*Task to carry out*.
Quote exactly the lines from the start of the entries to the one with "Calculations on the cubic", both ends included.
### Information provided ###
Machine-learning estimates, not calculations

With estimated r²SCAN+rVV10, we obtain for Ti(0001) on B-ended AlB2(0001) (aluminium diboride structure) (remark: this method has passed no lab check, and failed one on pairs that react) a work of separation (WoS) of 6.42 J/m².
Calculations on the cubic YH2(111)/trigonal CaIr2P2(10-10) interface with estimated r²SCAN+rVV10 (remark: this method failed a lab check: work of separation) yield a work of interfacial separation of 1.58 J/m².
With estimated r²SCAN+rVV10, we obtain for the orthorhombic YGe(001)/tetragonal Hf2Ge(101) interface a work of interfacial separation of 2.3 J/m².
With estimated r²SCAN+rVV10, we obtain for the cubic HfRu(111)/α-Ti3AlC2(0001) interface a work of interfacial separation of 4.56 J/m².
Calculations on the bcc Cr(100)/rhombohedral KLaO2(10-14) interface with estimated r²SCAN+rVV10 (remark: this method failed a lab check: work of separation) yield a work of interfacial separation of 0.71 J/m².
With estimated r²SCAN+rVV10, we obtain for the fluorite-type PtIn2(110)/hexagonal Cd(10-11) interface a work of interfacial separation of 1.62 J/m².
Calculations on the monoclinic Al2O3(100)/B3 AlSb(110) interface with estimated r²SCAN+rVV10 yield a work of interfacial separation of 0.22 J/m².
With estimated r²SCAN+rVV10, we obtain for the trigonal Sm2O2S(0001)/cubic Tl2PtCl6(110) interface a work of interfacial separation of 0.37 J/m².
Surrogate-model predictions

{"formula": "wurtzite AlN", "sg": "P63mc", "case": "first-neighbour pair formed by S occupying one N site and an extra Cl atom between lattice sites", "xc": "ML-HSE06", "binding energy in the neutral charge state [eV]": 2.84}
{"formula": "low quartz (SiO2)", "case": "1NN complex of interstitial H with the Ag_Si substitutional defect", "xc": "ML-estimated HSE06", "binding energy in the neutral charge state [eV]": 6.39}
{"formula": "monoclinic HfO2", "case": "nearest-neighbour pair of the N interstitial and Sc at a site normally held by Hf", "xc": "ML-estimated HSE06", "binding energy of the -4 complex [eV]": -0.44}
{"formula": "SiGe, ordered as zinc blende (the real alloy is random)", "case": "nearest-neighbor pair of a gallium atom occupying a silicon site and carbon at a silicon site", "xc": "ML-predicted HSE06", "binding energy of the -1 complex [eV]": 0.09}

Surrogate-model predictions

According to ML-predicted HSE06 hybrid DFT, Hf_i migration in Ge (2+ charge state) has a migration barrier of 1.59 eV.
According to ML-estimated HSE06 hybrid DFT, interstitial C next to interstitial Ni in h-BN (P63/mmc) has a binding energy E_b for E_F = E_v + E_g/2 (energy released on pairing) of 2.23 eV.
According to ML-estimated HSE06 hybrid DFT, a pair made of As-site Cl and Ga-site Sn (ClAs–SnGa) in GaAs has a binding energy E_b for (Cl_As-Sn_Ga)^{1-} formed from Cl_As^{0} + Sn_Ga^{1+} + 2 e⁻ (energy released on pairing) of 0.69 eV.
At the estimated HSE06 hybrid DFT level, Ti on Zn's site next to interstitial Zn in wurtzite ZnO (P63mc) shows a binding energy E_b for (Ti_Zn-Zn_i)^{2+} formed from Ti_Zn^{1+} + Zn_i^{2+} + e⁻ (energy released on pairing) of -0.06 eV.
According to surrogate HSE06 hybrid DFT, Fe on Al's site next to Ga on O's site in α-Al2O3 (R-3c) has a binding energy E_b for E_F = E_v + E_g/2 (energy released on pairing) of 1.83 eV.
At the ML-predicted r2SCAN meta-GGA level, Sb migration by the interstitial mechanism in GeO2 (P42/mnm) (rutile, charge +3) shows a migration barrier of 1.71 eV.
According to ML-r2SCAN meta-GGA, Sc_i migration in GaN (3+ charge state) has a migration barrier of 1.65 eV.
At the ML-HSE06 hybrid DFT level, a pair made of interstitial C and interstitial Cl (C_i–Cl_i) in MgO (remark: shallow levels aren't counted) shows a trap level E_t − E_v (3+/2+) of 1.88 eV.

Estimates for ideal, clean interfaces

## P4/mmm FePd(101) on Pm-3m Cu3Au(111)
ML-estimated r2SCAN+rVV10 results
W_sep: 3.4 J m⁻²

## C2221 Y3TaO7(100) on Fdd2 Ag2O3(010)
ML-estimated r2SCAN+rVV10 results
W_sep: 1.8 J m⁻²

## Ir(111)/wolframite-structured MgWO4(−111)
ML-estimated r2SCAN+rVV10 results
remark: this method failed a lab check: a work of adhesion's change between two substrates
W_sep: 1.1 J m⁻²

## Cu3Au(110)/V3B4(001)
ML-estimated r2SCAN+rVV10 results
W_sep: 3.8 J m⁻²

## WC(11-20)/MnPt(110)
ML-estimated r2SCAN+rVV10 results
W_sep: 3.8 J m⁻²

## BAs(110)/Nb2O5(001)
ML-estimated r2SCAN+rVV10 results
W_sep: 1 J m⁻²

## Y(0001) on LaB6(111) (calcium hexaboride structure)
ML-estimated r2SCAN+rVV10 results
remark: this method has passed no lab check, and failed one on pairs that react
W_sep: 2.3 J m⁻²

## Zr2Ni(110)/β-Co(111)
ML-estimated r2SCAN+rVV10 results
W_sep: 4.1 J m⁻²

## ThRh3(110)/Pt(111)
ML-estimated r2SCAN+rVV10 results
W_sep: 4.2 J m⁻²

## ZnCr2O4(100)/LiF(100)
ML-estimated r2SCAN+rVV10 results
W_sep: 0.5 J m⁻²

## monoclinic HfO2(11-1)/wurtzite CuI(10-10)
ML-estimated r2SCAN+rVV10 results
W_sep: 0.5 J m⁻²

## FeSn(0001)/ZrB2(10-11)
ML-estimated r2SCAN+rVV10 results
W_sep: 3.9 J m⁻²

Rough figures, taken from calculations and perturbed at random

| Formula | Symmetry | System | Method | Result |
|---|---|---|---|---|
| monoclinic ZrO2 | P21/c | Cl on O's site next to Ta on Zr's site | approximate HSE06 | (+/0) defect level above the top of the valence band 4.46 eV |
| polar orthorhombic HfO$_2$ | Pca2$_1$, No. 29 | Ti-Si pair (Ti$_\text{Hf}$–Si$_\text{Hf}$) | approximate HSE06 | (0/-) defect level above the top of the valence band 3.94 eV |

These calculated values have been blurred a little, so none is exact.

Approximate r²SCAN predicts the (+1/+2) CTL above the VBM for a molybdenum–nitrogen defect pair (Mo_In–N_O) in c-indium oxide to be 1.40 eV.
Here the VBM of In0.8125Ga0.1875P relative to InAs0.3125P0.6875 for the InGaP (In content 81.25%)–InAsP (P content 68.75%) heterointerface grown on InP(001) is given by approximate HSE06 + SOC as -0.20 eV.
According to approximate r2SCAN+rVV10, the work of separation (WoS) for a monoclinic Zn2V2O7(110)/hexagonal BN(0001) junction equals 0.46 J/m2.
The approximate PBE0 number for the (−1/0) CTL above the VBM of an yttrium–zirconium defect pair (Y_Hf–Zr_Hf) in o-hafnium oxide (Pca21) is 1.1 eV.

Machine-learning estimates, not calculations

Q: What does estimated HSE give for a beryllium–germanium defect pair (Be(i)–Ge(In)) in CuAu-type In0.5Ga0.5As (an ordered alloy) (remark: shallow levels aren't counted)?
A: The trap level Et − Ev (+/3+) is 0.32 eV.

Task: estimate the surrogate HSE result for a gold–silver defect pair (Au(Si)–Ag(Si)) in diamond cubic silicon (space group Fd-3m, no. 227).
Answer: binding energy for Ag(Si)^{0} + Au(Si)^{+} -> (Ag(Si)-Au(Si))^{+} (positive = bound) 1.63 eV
###
*Result of the exercise*.
Machine-learning estimates, not calculations

With estimated r²SCAN+rVV10, we obtain for Ti(0001) on B-ended AlB2(0001) (aluminium diboride structure) (remark: this method has passed no lab check, and failed one on pairs that react) a work of separation (WoS) of 6.42 J/m².
Calculations on the cubic YH2(111)/trigonal CaIr2P2(10-10) interface with estimated r²SCAN+rVV10 (remark: this method failed a lab check: work of separation) yield a work of interfacial separation of 1.58 J/m².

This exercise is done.